• _The problem_
Your result should be the lines holding the word "Pnma", copied from the entries below.

□ □ □ □

## Fm3̄m LiF (100) deposited on P6₃/mmc Cd (0001)
ML-r2SCAN+rVV10 results
remark: this method failed a lab check
work of separation: 0.3 J/m²

## I4̄2m Ag₂BaGeS₄ (001) deposited on P6̄m2 NbN (101̄0)
ML-r2SCAN+rVV10 results
remark: this method failed a lab check
work of separation: 0.6 J/m²

## P6₂22 TaGe₂ (101̄0) deposited on P3̄m1 La₂O₂S (011̄1)
ML-r2SCAN+rVV10 results
remark: this method failed a lab check
work of separation: 1.4 J/m²

## Imma BaAg₂ (011) deposited on Fdd2 Y₃Ge₅ (001)
ML-r2SCAN+rVV10 results
remark: this method failed a lab check
work of separation: 1.4 J/m²

## P3̄1m Li₂ZrF₆ (101̄0) deposited on Fd3̄m Si (110), fit 2
ML-r2SCAN+rVV10 results
remark: this method failed a lab check
work of separation: 0.3 J/m²

## P63/mmc Ta4AlC3(0001) on Pnma SnSe(100)
ML-r2SCAN+rVV10 results
remark: this method failed a lab check
work of separation: 2.3 J/m²

## P2₁2₁2₁ GeF₂ (100) deposited on Im3̄ CoSb₃ (110)
ML-r2SCAN+rVV10 results
remark: this method failed a lab check
work of separation: 0.6 J/m²

## C2/m As₂Te₃ (001) deposited on P3̄m1 MgO₂H₂ (0001)
ML-r2SCAN+rVV10 results
remark: this method failed a lab check
work of separation: 0.2 J/m²

## P-3m1 Ge2Sb2Te5(0001) on Pn-3m SiC2N4(100)
ML-r2SCAN+rVV10 results
remark: this method failed a lab check
work of separation: 0.4 J/m²

## I4/mmm Mn₂Au (110) deposited on R3̄c Ga₂O₃ (011̄2)
ML-r2SCAN+rVV10 results
remark: this method failed a lab check
work of separation: 1.8 J/m²

## P6₃/mmc Na₃P (0001) deposited on P6₃mc CdS (101̄0)
ML-r2SCAN+rVV10 results
remark: this method failed a lab check
work of separation: 0.8 J/m²

## P3̄m1 Sb₂Te (0001) deposited on R3̄m KPrO₂ (101̄4)
ML-r2SCAN+rVV10 results
remark: this method failed a lab check
work of separation: 0.3 J/m²

## P3̄m1 PtSe₂ (0001) deposited on I4̄ Cu₂ZnSnS₄ (100)
ML-r2SCAN+rVV10 results
remark: this method failed a lab check
work of separation: 0.2 J/m²

## R3c BiFeO3(11-20) on I4/mmm Ba2ZrO4(001), fit 2
ML-r2SCAN+rVV10 results
remark: this method failed a lab check
work of separation: 1.1 J/m²

## Fm-3m Rh2P(111) on Fm-3m ErAs(100)
ML-r2SCAN+rVV10 results
remark: this method failed a lab check
work of separation: 2.0 J/m²

## F-43m BP(111)B on P42/mnm MgF2(101)
ML-r2SCAN+rVV10 results
remark: this method failed a lab check
work of separation: 0.6 J/m²

## Im3̄m Ta (100) deposited on P4₂/mnm SnO₂ (100)
ML-r2SCAN+rVV10 results
remark: this method failed a lab check
work of separation: 4.5 J/m²

## F4̄3m InAs (110) deposited on P2/c InNbO₄ (010)
ML-r2SCAN+rVV10 results
remark: this method failed a lab check
work of separation: 0.6 J/m²

## P4₂/mnm RuIn₃ (100) deposited on P3₂21 SiO₂ (101̄0)
ML-r2SCAN+rVV10 results
remark: this method failed a lab check
work of separation: 1.9 J/m²

## P4₂/mnm SnO₂ (110) deposited on Fm3̄m Cu (100), fit 2
ML-r2SCAN+rVV10 results
remark: this method failed a lab check
work of separation: 1.8 J/m²

## Pbcn AlTaO₄ (010) deposited on Fm3̄m BaSe (100)
ML-r2SCAN+rVV10 results
remark: this method failed a lab check
work of separation: 0.8 J/m²

## P6/mmm SrAg₅ (0001) deposited on P6₃/mmc MoSe₂ (0001)
ML-r2SCAN+rVV10 results
remark: this method failed a lab check
work of separation: 0.8 J/m²

## Fm3̄m Al (100) deposited on I4mm Pb₂ZrTiO₆ (110) [perovskite (100)]
ML-r2SCAN+rVV10 results
remark: this method failed a lab check
work of separation: 1.3 J/m²

## Fm3̄m Rh (110) deposited on I4̄2d AgInS₂ (101), fit 4
ML-r2SCAN+rVV10 results
remark: this method failed a lab check
work of separation: 2.4 J/m²

## P6₃/mmc Ti₂AlC (0001) deposited on Fm3̄m LaSb (100)
ML-r2SCAN+rVV10 results
remark: this method failed a lab check
work of separation: 2.4 J/m²

## Pnma SrRuO₃ (101) deposited on P6₃/mmc MoSe₂ (0001)
ML-r2SCAN+rVV10 results
remark: this method failed a lab check
work of separation: 0.8 J/m²

## Fm3̄m Co₂FeAl (110) deposited on Pnma LaGaO₃ (001), fit 2
ML-r2SCAN+rVV10 results
remark: this method failed a lab check
work of separation: 1.7 J/m²

## I4/mcm Mo₂B (001) deposited on I4₁/amd CaCrO₄ (100)
ML-r2SCAN+rVV10 results
remark: this method failed a lab check
work of separation: 2.5 J/m²

## R3̄m KLaTe₂ (011̄2) deposited on Fm3̄m Cu (110)
ML-r2SCAN+rVV10 results
remark: this method failed a lab check
work of separation: 1.2 J/m²

## P6₃/mmc Ti (101̄1) deposited on Pn3̄m Cu₂O (110)
ML-r2SCAN+rVV10 results
remark: this method failed a lab check
work of separation: 5.4 J/m²

## Pnma YF₃ (010) deposited on Fm3̄m MgSe (100)
ML-r2SCAN+rVV10 results
remark: this method failed a lab check
work of separation: 0.5 J/m²

## P4₂/mnm CoGa₃ (100) deposited on P6₃mc BeO (101̄0)
ML-r2SCAN+rVV10 results
remark: this method failed a lab check
work of separation: 0.8 J/m²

□ □ □ □

• _Task response_
## P63/mmc Ta4AlC3(0001) on Pnma SnSe(100)
## Pnma SrRuO₃ (101) deposited on P6₃/mmc MoSe₂ (0001)
## Fm3̄m Co₂FeAl (110) deposited on Pnma LaGaO₃ (001), fit 2
## Pnma YF₃ (010) deposited on Fm3̄m MgSe (100)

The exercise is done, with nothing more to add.